- Exercise directions: Beginning with the line below that contains "functional: rev-vdW-DF2" and ending with the line that contains "mass per unit volume: 12.47 g/cm3", copy every line exactly. Copy nothing else.

--- Material to process Enclosed Below ---

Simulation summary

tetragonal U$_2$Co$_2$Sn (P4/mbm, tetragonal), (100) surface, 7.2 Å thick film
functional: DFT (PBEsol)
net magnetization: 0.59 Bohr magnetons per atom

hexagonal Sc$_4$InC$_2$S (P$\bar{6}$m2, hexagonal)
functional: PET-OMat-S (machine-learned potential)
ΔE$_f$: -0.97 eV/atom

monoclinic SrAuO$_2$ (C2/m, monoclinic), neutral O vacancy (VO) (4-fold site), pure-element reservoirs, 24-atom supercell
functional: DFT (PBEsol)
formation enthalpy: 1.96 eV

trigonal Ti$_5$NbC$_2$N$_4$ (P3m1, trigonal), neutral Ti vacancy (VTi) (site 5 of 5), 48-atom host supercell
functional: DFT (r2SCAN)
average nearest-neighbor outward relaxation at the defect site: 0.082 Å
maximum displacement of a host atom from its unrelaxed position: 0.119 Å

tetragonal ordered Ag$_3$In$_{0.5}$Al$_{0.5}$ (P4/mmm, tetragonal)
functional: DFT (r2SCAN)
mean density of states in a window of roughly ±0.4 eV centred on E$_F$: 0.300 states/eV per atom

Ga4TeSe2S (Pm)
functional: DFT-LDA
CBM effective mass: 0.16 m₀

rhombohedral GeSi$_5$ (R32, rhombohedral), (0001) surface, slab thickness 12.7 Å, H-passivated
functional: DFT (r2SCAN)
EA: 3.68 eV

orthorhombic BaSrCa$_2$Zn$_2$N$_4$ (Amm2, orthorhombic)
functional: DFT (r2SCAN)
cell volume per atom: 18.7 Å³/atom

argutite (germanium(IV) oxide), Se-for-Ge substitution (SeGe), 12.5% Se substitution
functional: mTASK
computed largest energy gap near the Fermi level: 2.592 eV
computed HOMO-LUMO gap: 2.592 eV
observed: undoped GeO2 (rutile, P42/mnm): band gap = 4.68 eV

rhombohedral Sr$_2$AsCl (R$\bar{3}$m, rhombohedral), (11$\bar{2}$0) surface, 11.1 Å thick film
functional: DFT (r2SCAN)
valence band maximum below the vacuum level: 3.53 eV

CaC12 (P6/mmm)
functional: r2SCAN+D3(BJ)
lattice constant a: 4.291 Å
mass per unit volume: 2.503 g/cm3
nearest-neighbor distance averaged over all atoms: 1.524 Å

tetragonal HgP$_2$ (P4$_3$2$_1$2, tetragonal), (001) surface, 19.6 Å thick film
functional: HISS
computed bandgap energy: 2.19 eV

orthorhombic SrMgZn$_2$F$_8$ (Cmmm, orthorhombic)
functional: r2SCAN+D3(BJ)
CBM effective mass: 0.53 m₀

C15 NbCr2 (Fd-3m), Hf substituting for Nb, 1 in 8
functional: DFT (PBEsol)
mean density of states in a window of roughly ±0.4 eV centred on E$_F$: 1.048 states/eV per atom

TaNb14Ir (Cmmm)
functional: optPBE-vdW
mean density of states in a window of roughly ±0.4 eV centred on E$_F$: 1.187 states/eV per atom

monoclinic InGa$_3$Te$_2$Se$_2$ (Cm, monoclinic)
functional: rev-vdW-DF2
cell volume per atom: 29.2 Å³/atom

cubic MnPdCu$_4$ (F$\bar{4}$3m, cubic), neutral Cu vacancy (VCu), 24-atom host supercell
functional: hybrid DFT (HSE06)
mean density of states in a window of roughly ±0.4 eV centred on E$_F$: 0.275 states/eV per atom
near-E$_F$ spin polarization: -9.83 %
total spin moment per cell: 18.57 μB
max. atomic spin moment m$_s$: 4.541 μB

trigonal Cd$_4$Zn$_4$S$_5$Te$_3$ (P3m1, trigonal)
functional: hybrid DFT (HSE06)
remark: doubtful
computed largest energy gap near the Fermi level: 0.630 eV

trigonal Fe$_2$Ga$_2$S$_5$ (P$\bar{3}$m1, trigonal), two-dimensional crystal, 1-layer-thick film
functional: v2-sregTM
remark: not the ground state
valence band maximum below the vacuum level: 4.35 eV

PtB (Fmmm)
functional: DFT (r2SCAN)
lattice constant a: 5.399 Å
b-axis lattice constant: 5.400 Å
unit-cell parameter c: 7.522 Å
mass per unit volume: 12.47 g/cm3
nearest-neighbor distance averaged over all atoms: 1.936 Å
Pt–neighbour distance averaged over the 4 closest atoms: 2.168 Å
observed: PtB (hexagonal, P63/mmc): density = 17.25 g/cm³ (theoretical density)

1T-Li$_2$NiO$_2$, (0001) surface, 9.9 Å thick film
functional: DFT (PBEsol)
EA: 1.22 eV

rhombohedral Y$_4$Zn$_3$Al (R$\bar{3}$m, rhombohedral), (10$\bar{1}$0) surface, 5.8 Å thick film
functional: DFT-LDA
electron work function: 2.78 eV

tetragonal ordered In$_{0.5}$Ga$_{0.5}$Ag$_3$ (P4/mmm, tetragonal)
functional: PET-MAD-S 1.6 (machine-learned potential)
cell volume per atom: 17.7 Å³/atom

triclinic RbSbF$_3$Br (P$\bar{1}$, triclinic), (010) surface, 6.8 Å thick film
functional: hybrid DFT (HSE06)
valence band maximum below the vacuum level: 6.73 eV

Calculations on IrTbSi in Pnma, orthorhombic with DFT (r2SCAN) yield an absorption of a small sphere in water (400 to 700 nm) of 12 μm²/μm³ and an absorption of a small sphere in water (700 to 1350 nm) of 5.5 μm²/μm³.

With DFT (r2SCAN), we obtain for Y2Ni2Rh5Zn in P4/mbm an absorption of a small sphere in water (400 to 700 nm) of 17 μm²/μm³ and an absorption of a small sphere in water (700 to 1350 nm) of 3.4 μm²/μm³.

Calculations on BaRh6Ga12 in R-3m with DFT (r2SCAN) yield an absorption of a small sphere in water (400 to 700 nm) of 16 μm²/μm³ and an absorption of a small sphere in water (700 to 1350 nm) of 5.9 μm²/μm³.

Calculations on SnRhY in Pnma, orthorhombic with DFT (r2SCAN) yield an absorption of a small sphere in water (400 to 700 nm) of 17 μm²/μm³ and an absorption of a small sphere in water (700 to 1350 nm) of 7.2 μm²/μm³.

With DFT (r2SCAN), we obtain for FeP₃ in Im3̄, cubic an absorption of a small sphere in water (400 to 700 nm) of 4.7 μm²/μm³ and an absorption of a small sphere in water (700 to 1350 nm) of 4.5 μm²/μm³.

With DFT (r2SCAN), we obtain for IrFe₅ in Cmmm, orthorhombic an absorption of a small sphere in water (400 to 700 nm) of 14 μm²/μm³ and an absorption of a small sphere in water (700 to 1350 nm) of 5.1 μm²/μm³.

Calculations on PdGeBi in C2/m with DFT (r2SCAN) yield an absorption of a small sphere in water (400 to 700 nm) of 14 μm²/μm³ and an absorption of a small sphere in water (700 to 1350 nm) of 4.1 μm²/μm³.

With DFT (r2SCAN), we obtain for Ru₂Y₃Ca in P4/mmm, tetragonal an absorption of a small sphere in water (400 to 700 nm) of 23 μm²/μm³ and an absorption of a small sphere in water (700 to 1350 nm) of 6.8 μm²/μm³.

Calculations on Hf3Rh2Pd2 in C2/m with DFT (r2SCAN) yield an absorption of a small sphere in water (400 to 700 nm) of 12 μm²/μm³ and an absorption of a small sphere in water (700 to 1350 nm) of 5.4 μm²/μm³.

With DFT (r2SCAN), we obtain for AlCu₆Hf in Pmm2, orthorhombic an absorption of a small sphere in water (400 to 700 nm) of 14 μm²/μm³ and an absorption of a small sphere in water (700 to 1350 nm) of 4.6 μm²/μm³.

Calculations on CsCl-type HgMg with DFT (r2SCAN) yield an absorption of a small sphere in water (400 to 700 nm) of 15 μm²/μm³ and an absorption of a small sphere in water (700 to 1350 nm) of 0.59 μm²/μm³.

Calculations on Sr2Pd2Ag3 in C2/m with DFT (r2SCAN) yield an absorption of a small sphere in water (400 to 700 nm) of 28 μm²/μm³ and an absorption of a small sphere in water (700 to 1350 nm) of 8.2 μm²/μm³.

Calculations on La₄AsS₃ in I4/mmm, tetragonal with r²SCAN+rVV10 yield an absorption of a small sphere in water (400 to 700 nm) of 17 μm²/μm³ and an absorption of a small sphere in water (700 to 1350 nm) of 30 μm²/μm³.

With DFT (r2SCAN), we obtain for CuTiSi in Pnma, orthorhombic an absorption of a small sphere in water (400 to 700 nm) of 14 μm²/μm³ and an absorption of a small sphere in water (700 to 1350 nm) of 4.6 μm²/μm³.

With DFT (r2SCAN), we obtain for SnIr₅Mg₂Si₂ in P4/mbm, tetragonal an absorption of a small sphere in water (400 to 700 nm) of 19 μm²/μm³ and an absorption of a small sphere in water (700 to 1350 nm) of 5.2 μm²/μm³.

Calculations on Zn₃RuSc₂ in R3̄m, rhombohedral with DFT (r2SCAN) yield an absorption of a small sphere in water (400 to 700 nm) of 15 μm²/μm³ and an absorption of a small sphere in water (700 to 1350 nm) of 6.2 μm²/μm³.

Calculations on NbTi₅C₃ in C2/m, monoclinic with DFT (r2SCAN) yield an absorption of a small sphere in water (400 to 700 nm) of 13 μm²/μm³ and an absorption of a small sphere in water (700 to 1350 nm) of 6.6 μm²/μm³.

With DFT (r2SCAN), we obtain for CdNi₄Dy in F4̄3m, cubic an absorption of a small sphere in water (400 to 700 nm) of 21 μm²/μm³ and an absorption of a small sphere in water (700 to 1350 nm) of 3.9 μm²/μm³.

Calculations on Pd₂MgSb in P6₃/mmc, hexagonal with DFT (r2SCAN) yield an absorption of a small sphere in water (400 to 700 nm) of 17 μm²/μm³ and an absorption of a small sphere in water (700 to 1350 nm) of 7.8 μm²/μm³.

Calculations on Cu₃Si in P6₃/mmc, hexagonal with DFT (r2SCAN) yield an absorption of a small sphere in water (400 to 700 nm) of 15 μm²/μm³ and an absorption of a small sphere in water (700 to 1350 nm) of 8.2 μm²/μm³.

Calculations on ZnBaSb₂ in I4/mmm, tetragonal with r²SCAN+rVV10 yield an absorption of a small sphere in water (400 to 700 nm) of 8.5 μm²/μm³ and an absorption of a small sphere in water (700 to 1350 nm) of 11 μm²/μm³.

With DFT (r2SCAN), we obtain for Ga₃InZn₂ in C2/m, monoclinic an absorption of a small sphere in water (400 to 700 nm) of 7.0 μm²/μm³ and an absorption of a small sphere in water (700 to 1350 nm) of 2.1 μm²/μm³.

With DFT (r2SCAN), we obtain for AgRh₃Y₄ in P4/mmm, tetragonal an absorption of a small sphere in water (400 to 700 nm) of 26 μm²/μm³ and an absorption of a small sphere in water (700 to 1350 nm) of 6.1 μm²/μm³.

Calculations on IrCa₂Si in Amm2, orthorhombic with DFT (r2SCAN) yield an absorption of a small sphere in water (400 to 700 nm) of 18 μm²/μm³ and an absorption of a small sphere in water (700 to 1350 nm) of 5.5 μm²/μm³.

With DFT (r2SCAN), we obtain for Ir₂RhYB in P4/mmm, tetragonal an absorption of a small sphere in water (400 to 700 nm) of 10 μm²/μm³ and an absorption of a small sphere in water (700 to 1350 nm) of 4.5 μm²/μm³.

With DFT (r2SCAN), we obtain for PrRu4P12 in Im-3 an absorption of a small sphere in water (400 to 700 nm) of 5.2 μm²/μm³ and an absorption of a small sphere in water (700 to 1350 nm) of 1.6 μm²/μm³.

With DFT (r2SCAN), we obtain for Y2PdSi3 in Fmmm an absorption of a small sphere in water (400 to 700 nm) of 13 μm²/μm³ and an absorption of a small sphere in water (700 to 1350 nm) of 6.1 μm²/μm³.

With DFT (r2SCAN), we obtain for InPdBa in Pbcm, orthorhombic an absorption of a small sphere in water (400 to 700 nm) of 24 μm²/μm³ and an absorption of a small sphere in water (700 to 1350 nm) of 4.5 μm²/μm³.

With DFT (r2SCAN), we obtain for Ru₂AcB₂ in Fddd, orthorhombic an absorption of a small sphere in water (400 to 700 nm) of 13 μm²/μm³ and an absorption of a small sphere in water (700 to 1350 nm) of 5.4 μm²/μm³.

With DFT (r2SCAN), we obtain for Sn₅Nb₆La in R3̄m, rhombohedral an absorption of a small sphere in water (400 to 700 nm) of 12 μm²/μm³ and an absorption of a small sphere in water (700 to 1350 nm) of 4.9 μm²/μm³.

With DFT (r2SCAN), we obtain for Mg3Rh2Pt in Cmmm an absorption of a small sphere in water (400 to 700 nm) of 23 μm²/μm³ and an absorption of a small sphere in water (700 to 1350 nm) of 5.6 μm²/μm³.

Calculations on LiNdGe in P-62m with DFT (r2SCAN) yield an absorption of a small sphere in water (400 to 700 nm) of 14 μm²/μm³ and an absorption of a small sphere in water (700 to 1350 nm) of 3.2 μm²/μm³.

--- End of Enclosed Material to process ---
--- Material to process Enclosed Below ---

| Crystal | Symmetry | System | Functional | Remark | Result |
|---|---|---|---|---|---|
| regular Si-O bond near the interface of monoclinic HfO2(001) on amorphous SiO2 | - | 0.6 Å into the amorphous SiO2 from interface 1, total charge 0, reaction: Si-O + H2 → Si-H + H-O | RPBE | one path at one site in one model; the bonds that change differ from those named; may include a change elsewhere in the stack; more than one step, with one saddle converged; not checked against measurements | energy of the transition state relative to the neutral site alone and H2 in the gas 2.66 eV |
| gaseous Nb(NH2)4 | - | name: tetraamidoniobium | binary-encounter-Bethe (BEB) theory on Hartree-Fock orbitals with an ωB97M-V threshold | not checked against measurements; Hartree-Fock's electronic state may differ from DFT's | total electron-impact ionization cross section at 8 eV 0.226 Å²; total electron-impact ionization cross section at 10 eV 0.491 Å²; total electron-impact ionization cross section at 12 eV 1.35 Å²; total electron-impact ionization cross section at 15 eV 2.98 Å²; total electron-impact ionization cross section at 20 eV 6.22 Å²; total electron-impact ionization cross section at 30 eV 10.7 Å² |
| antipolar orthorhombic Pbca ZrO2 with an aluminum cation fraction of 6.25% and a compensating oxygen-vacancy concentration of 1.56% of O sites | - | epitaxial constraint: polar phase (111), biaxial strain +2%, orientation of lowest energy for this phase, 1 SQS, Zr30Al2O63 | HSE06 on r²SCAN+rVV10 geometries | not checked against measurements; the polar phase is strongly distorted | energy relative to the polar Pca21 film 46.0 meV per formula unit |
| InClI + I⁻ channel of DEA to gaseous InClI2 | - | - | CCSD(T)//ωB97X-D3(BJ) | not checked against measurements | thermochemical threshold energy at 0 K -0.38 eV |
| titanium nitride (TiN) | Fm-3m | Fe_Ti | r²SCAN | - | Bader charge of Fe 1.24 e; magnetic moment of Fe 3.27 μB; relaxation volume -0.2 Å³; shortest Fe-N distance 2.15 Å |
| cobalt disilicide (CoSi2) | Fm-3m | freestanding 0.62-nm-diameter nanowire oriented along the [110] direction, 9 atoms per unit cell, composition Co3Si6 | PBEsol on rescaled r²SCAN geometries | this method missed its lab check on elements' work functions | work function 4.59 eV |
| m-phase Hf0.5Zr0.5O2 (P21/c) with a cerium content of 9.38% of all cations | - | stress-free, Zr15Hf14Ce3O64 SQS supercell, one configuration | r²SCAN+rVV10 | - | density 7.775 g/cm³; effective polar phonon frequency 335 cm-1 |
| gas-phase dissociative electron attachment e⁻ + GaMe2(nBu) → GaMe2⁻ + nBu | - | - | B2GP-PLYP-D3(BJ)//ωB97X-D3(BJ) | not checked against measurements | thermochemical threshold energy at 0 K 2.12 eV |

--- End of Enclosed Material to process ---

- Task answer:
functional: rev-vdW-DF2
cell volume per atom: 29.2 Å³/atom

cubic MnPdCu$_4$ (F$\bar{4}$3m, cubic), neutral Cu vacancy (VCu), 24-atom host supercell
functional: hybrid DFT (HSE06)
mean density of states in a window of roughly ±0.4 eV centred on E$_F$: 0.275 states/eV per atom
near-E$_F$ spin polarization: -9.83 %
total spin moment per cell: 18.57 μB
max. atomic spin moment m$_s$: 4.541 μB

trigonal Cd$_4$Zn$_4$S$_5$Te$_3$ (P3m1, trigonal)
functional: hybrid DFT (HSE06)
remark: doubtful
computed largest energy gap near the Fermi level: 0.630 eV

trigonal Fe$_2$Ga$_2$S$_5$ (P$\bar{3}$m1, trigonal), two-dimensional crystal, 1-layer-thick film
functional: v2-sregTM
remark: not the ground state
valence band maximum below the vacuum level: 4.35 eV

PtB (Fmmm)
functional: DFT (r2SCAN)
lattice constant a: 5.399 Å
b-axis lattice constant: 5.400 Å
unit-cell parameter c: 7.522 Å
mass per unit volume: 12.47 g/cm3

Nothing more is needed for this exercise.